- [GOAL OF THE EXERCISE] Below this line is the material. Write out only its lines from the one containing "O1 Sc3 Zn1 (space" through the one containing "BaTa2V2O11 (space group", both kept, exactly.

━━ GIVEN INFORMATION

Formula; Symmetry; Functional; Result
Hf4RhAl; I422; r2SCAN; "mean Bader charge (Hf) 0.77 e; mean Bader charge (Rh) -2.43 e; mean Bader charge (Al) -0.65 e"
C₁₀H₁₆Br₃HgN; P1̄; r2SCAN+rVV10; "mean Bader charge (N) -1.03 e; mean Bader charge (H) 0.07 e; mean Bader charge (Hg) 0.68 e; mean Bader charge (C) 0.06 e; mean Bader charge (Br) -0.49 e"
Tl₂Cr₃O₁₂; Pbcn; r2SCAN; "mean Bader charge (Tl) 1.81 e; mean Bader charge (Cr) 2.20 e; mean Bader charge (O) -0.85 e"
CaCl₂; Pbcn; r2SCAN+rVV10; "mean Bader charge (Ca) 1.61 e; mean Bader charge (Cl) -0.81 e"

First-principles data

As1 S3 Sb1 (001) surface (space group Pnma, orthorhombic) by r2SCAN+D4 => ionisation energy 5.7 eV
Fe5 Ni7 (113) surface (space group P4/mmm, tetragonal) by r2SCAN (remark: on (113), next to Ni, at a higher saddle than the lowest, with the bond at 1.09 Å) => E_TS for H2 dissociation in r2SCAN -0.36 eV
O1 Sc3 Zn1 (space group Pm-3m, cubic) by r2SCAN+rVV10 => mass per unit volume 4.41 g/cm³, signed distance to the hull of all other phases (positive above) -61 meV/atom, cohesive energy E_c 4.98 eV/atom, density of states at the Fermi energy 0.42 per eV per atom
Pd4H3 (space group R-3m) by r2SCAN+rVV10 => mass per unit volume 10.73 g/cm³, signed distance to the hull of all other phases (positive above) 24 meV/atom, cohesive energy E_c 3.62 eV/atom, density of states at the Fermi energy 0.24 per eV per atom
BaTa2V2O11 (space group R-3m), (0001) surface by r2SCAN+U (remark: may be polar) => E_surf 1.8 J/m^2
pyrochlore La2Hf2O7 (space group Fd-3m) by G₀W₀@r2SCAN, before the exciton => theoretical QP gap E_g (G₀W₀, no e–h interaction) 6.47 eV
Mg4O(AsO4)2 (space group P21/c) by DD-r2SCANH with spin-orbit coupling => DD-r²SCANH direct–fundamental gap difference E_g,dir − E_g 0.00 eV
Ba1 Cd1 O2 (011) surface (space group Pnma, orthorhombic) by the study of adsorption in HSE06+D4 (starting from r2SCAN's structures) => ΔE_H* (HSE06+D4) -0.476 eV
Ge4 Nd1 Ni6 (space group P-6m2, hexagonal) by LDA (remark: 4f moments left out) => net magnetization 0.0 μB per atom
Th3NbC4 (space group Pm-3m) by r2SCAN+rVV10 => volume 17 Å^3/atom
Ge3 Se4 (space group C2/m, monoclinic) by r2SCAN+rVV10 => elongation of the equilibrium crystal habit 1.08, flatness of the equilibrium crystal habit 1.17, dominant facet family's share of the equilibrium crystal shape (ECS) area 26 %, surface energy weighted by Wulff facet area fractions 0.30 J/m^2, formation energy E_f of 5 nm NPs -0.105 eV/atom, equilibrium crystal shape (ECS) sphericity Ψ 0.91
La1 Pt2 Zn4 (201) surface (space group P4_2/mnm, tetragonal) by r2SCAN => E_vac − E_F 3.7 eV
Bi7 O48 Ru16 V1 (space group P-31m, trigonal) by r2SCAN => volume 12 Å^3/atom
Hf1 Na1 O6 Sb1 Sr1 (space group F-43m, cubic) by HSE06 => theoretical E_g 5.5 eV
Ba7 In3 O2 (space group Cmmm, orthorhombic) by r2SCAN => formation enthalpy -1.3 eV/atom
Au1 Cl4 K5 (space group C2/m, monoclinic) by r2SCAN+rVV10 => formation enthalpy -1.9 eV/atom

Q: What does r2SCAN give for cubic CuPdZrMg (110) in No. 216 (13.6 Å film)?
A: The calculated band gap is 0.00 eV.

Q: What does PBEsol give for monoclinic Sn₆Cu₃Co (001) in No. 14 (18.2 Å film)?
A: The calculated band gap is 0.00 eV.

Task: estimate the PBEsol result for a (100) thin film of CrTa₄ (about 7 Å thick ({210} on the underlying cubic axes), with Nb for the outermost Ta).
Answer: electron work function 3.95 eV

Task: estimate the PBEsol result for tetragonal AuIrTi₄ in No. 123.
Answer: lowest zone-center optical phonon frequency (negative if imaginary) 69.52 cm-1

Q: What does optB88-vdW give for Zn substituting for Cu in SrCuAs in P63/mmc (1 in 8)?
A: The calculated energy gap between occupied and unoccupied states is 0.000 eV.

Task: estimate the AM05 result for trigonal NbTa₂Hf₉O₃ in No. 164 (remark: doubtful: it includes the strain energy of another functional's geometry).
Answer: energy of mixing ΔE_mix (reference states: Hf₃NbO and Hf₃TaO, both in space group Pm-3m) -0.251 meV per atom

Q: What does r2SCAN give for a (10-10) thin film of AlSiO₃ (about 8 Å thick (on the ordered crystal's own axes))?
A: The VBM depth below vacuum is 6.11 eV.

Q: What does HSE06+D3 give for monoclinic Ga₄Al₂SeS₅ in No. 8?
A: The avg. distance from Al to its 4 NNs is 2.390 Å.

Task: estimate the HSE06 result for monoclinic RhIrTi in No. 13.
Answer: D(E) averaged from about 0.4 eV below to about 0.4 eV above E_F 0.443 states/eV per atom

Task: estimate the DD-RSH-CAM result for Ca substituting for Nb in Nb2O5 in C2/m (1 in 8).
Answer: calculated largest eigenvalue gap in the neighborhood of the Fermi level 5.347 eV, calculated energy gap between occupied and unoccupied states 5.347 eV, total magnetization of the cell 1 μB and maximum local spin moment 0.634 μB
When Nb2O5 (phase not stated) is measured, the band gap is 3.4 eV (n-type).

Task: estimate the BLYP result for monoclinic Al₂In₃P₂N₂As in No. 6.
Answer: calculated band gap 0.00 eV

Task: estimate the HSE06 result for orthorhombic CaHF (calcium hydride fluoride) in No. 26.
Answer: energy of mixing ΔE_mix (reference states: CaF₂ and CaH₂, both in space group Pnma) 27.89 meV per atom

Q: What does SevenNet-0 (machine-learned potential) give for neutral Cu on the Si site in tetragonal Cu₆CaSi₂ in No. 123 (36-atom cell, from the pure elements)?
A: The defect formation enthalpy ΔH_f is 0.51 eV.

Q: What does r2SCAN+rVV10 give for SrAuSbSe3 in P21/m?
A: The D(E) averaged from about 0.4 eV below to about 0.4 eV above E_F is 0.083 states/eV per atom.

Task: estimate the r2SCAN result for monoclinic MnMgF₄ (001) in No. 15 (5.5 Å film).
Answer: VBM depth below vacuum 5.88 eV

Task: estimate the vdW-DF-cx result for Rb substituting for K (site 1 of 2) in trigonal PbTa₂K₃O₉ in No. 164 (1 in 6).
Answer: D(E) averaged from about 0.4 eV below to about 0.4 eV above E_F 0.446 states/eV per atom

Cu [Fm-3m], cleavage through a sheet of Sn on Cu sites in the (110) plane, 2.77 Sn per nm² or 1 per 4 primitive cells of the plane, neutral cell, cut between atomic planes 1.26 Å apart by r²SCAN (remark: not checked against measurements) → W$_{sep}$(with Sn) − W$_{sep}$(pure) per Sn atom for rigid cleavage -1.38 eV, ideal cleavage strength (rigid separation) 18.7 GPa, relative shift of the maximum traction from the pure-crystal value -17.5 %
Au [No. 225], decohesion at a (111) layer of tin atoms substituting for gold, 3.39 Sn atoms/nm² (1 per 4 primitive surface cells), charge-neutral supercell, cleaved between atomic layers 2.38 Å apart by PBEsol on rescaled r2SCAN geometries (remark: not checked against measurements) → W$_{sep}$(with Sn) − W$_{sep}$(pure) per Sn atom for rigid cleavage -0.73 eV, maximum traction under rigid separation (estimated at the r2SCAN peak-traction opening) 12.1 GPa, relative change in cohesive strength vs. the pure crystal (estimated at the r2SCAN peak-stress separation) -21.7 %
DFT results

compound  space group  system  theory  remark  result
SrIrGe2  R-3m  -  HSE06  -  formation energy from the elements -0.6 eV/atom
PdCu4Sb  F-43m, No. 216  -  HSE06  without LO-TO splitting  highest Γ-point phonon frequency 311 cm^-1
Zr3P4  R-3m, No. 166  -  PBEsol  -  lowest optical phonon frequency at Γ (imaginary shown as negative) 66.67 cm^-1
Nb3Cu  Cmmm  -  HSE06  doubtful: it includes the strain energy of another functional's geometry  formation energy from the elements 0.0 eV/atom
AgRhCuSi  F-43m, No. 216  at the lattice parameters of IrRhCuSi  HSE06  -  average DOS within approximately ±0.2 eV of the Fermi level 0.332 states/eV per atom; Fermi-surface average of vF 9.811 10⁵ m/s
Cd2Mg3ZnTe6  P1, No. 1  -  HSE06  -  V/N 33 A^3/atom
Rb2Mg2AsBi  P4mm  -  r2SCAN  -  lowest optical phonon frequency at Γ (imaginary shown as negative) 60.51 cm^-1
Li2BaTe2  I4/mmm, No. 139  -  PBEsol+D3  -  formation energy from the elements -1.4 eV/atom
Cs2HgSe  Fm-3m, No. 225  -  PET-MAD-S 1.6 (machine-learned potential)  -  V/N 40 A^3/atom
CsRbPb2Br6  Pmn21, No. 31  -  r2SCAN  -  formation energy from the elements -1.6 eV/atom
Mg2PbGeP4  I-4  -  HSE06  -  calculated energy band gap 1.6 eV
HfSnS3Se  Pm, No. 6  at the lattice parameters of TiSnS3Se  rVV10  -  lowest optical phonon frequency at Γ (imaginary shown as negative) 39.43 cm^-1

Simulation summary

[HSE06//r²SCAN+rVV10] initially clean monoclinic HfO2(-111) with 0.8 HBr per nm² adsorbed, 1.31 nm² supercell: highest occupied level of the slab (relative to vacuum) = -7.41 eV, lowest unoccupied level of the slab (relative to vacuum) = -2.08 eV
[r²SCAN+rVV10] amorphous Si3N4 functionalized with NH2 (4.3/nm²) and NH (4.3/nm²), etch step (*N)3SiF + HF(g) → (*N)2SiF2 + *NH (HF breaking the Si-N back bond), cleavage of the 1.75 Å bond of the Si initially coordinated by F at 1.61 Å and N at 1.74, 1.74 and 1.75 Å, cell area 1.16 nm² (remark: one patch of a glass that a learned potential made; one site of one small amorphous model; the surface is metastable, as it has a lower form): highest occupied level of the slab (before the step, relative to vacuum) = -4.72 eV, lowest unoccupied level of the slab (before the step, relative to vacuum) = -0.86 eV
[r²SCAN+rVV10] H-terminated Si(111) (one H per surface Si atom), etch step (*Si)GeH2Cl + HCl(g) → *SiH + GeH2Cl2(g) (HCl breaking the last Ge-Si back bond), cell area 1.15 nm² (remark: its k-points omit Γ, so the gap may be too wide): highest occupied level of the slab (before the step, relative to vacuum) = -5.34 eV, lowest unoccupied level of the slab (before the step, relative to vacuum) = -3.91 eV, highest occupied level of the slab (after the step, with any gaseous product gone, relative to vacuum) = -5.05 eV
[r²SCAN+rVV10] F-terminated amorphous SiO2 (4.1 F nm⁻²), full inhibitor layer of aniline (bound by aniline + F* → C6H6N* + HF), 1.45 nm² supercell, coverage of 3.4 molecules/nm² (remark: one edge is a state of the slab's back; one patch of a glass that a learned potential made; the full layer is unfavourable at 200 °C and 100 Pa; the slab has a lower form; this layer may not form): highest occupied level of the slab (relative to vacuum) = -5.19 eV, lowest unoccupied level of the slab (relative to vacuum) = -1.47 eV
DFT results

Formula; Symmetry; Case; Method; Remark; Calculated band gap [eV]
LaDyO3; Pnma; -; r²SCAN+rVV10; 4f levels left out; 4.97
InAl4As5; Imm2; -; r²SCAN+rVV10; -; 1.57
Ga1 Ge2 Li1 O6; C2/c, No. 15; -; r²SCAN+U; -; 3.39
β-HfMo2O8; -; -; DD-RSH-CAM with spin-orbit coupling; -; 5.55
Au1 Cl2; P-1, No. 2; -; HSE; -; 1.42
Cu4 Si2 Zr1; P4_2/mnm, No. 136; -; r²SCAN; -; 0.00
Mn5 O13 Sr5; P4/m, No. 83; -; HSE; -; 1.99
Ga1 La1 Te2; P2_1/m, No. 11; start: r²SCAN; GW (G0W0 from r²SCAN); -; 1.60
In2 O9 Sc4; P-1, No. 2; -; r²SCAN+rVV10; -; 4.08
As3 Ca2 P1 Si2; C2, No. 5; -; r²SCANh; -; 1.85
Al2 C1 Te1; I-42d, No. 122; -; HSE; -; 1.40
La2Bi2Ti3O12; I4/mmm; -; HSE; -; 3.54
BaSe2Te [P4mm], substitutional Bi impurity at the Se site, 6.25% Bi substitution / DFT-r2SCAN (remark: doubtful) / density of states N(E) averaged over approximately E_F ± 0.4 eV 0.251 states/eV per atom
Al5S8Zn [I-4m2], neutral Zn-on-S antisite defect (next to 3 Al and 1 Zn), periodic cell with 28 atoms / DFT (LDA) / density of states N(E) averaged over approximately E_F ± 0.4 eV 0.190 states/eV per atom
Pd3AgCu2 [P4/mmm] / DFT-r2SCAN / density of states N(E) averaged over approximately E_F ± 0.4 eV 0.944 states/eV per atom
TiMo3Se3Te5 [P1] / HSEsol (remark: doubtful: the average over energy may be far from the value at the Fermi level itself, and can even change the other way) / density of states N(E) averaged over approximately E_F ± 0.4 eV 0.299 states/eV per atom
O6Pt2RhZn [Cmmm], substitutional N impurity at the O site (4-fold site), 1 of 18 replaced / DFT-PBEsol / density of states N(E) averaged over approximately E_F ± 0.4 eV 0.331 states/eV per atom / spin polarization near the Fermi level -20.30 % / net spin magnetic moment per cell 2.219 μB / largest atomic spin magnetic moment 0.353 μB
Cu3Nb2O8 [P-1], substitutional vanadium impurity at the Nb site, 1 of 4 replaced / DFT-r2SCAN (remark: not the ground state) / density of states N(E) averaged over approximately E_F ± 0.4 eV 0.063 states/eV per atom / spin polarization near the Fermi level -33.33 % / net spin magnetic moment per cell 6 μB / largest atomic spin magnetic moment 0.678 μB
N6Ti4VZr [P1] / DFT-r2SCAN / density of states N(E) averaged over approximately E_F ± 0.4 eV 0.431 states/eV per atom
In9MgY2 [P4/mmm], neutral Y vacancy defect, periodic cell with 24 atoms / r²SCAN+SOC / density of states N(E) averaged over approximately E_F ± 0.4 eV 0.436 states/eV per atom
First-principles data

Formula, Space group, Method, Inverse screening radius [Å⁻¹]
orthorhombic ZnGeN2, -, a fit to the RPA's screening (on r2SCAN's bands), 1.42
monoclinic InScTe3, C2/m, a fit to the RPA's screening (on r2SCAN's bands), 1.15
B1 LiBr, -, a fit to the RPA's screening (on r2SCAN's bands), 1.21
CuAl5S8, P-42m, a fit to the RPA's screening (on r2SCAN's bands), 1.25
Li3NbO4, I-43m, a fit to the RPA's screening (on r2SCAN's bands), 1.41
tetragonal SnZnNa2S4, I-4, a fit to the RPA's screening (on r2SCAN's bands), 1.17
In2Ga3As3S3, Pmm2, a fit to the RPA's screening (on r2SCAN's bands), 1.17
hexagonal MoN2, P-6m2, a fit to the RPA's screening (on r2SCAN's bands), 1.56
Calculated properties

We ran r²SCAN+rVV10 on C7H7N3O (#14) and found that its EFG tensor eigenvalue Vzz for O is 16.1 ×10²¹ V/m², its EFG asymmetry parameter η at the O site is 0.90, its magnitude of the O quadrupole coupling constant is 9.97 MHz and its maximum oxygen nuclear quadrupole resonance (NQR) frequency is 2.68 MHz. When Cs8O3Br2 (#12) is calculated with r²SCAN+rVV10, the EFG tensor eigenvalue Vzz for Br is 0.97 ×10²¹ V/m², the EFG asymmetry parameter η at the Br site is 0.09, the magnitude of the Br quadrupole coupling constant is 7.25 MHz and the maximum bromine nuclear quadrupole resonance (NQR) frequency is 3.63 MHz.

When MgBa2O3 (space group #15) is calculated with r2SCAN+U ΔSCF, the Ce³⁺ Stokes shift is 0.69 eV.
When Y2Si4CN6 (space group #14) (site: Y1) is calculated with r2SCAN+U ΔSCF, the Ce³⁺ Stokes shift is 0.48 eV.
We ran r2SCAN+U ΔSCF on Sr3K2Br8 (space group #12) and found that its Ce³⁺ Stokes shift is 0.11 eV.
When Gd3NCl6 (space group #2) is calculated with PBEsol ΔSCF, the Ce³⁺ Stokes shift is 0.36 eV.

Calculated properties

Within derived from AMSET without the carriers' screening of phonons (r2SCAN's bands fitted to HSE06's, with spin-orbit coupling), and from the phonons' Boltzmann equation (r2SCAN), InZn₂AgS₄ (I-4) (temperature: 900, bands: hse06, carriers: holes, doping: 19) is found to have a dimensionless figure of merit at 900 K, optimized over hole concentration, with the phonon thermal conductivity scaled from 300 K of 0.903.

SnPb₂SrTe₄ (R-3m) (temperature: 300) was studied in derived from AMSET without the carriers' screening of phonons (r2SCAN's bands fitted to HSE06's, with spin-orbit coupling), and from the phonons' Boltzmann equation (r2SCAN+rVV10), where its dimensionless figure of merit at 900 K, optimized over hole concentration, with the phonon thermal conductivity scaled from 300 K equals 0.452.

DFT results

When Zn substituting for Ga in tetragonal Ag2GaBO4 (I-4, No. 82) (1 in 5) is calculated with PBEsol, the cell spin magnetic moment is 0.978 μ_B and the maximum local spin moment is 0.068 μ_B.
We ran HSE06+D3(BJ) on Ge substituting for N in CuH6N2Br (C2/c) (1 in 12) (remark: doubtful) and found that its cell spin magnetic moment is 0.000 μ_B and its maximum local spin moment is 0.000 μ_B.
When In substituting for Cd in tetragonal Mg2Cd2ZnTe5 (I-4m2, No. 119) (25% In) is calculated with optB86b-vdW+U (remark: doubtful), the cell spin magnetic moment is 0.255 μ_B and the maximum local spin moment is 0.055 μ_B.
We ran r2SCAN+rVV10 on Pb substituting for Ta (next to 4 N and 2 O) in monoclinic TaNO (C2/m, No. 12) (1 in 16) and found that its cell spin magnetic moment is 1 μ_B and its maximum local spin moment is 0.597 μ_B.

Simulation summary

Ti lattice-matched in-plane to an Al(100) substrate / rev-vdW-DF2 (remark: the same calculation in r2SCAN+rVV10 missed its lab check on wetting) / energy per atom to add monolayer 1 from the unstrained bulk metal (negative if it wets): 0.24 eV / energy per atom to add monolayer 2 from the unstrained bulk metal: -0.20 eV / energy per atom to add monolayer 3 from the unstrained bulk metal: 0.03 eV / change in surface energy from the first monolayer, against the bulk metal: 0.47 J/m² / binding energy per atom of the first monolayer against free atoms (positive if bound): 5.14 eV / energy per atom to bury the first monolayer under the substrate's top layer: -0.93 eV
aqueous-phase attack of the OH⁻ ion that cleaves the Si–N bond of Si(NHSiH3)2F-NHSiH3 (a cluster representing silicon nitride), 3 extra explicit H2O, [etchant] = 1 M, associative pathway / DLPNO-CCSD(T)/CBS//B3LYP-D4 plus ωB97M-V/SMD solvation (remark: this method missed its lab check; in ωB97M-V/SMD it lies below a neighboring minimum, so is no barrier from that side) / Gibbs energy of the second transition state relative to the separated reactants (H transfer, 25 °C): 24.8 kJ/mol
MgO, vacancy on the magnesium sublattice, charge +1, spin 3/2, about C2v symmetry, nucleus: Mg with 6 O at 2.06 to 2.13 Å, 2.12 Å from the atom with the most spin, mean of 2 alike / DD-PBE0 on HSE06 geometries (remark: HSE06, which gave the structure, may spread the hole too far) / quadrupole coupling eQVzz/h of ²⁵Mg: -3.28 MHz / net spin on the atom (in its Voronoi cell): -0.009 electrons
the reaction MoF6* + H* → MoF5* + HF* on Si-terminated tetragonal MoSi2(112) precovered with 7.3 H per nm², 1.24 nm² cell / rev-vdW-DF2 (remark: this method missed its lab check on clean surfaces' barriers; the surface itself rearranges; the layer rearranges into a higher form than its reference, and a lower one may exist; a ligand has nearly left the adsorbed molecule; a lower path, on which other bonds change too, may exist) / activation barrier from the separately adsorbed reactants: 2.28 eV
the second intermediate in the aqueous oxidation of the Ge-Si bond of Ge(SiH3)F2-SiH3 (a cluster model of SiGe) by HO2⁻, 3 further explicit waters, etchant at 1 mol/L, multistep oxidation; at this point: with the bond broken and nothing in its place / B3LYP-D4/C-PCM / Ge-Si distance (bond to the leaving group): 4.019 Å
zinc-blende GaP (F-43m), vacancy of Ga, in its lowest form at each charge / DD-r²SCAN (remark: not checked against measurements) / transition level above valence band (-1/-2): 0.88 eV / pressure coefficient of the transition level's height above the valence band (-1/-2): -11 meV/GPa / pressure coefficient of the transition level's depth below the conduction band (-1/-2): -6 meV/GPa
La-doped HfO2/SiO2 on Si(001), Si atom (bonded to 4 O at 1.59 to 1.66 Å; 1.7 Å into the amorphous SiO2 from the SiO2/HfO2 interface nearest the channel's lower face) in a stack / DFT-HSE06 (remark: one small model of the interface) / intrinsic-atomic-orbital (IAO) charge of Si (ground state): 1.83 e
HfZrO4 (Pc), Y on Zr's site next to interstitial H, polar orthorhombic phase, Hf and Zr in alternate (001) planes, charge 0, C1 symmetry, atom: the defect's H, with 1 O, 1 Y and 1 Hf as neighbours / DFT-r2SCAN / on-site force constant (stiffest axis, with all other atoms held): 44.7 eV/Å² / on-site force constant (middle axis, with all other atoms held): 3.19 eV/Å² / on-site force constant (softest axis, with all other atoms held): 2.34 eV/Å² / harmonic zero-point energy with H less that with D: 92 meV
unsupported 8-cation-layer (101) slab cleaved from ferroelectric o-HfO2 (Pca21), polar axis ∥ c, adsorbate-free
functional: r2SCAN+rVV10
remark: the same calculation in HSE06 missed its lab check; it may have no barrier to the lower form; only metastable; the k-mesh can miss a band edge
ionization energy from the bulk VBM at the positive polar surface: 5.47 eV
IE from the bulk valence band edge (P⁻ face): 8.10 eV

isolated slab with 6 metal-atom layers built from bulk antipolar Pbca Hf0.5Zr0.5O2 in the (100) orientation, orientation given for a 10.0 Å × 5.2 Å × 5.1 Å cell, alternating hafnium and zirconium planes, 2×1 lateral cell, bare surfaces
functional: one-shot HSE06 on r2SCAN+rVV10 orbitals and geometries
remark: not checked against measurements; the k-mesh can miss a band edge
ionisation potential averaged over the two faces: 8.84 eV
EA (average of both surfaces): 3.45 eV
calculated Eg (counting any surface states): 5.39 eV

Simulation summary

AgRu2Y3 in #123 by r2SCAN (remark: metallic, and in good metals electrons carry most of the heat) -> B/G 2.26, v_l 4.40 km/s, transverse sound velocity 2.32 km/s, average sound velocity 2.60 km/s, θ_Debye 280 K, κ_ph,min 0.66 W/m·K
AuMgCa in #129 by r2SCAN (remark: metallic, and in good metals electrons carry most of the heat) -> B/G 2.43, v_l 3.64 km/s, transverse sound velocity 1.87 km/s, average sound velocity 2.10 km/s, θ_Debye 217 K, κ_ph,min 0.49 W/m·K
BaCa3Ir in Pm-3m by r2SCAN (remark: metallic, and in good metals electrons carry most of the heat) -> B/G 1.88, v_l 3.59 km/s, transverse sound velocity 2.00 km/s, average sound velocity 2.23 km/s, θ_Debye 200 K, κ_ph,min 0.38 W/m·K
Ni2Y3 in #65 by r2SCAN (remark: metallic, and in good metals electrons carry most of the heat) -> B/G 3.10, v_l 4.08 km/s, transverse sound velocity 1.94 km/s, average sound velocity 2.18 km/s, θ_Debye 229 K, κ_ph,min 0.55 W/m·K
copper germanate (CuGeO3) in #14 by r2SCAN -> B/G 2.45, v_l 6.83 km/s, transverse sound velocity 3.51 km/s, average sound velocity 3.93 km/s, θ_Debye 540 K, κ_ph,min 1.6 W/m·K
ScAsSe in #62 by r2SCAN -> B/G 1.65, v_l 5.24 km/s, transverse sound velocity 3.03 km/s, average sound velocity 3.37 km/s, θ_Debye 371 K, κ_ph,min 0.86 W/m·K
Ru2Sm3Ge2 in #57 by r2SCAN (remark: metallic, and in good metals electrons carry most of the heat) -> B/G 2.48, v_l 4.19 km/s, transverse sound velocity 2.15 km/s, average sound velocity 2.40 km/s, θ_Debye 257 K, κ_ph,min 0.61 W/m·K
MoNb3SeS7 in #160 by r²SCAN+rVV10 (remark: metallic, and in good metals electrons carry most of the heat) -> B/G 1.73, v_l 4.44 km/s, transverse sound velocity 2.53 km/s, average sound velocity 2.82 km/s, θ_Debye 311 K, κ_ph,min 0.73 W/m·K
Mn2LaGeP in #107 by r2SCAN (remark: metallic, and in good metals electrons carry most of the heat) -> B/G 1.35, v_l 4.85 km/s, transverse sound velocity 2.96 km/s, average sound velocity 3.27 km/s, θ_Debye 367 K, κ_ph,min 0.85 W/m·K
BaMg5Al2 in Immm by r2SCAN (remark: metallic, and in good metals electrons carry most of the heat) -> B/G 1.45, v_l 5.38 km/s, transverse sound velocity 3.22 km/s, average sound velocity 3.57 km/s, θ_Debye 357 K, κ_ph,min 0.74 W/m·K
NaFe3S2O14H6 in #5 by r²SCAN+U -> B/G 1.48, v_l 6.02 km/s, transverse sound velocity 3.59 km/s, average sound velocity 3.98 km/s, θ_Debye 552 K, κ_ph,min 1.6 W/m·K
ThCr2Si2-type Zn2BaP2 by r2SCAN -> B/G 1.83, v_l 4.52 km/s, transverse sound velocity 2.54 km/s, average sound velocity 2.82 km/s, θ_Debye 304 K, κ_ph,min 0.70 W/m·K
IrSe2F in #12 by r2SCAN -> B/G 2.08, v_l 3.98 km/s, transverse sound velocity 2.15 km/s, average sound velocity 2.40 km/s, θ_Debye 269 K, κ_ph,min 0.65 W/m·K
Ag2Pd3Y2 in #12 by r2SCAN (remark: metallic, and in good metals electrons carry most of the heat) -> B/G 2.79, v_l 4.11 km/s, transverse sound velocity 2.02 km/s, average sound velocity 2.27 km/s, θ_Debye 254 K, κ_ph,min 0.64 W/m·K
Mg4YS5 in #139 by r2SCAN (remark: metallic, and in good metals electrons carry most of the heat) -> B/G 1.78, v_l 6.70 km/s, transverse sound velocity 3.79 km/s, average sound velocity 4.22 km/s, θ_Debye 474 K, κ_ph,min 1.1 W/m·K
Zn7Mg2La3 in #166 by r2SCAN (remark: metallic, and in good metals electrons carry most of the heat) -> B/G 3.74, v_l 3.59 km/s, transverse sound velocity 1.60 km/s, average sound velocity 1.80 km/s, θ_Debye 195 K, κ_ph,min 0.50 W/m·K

━━━━

- [COMPLETED TASK]
O1 Sc3 Zn1 (space group Pm-3m, cubic) by r2SCAN+rVV10 => mass per unit volume 4.41 g/cm³, signed distance to the hull of all other phases (positive above) -61 meV/atom, cohesive energy E_c 4.98 eV/atom, density of states at the Fermi energy 0.42 per eV per atom
Pd4H3 (space group R-3m) by r2SCAN+rVV10 => mass per unit volume 10.73 g/cm³, signed distance to the hull of all other phases (positive above) 24 meV/atom, cohesive energy E_c 3.62 eV/atom, density of states at the Fermi energy 0.24 per eV per atom
BaTa2V2O11 (space group R-3m), (0001) surface by r2SCAN+U (remark: may be polar) => E_surf 1.8 J/m^2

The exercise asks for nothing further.